What is needed: Return, in their exact form, the lines that lie between the start of the data below and the line containing "(11-20) surface, 8.0", with both ends included.

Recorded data
[Start of section]
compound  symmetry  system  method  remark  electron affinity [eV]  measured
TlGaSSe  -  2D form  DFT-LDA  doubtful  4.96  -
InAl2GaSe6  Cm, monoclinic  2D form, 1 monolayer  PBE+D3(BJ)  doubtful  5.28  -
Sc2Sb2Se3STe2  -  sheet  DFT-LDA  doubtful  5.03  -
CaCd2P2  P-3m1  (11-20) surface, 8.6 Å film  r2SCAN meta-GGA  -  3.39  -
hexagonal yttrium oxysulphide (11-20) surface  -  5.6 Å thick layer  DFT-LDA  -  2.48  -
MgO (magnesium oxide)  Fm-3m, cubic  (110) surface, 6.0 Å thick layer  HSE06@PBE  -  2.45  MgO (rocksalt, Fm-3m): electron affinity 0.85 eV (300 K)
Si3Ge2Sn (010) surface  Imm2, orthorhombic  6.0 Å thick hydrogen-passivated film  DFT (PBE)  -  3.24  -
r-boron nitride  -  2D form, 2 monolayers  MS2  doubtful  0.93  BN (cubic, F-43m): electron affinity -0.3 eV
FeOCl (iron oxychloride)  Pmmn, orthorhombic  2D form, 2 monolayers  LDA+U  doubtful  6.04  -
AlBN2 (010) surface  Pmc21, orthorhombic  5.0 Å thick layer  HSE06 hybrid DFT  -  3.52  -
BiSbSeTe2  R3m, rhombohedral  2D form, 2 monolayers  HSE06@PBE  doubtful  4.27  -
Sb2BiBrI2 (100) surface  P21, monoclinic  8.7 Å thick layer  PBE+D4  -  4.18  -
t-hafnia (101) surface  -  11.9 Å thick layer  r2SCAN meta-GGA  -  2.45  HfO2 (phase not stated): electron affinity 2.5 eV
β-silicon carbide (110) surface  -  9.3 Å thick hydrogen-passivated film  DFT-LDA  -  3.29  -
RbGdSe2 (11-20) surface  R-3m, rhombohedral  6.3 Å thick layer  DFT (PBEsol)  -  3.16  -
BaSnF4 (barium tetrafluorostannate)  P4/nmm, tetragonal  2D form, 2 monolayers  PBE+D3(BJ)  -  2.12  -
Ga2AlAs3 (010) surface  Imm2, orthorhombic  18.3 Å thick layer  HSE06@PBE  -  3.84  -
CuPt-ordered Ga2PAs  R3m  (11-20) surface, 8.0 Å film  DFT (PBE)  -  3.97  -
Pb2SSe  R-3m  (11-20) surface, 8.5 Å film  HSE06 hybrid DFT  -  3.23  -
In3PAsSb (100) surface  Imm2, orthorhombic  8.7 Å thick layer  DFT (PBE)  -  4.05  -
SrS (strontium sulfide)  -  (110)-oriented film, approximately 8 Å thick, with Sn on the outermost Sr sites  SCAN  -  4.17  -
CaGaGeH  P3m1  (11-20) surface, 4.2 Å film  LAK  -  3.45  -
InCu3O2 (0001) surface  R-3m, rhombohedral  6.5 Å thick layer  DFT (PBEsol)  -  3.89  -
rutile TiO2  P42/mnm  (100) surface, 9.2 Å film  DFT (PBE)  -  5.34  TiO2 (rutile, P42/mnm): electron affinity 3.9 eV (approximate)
[End of section]
Task response:
compound  symmetry  system  method  remark  electron affinity [eV]  measured
TlGaSSe  -  2D form  DFT-LDA  doubtful  4.96  -
InAl2GaSe6  Cm, monoclinic  2D form, 1 monolayer  PBE+D3(BJ)  doubtful  5.28  -
Sc2Sb2Se3STe2  -  sheet  DFT-LDA  doubtful  5.03  -
CaCd2P2  P-3m1  (11-20) surface, 8.6 Å film  r2SCAN meta-GGA  -  3.39  -
hexagonal yttrium oxysulphide (11-20) surface  -  5.6 Å thick layer  DFT-LDA  -  2.48  -
MgO (magnesium oxide)  Fm-3m, cubic  (110) surface, 6.0 Å thick layer  HSE06@PBE  -  2.45  MgO (rocksalt, Fm-3m): electron affinity 0.85 eV (300 K)
Si3Ge2Sn (010) surface  Imm2, orthorhombic  6.0 Å thick hydrogen-passivated film  DFT (PBE)  -  3.24  -
r-boron nitride  -  2D form, 2 monolayers  MS2  doubtful  0.93  BN (cubic, F-43m): electron affinity -0.3 eV
FeOCl (iron oxychloride)  Pmmn, orthorhombic  2D form, 2 monolayers  LDA+U  doubtful  6.04  -
AlBN2 (010) surface  Pmc21, orthorhombic  5.0 Å thick layer  HSE06 hybrid DFT  -  3.52  -
BiSbSeTe2  R3m, rhombohedral  2D form, 2 monolayers  HSE06@PBE  doubtful  4.27  -
Sb2BiBrI2 (100) surface  P21, monoclinic  8.7 Å thick layer  PBE+D4  -  4.18  -
t-hafnia (101) surface  -  11.9 Å thick layer  r2SCAN meta-GGA  -  2.45  HfO2 (phase not stated): electron affinity 2.5 eV
β-silicon carbide (110) surface  -  9.3 Å thick hydrogen-passivated film  DFT-LDA  -  3.29  -
RbGdSe2 (11-20) surface  R-3m, rhombohedral  6.3 Å thick layer  DFT (PBEsol)  -  3.16  -
BaSnF4 (barium tetrafluorostannate)  P4/nmm, tetragonal  2D form, 2 monolayers  PBE+D3(BJ)  -  2.12  -
Ga2AlAs3 (010) surface  Imm2, orthorhombic  18.3 Å thick layer  HSE06@PBE  -  3.84  -
CuPt-ordered Ga2PAs  R3m  (11-20) surface, 8.0 Å film  DFT (PBE)  -  3.97  -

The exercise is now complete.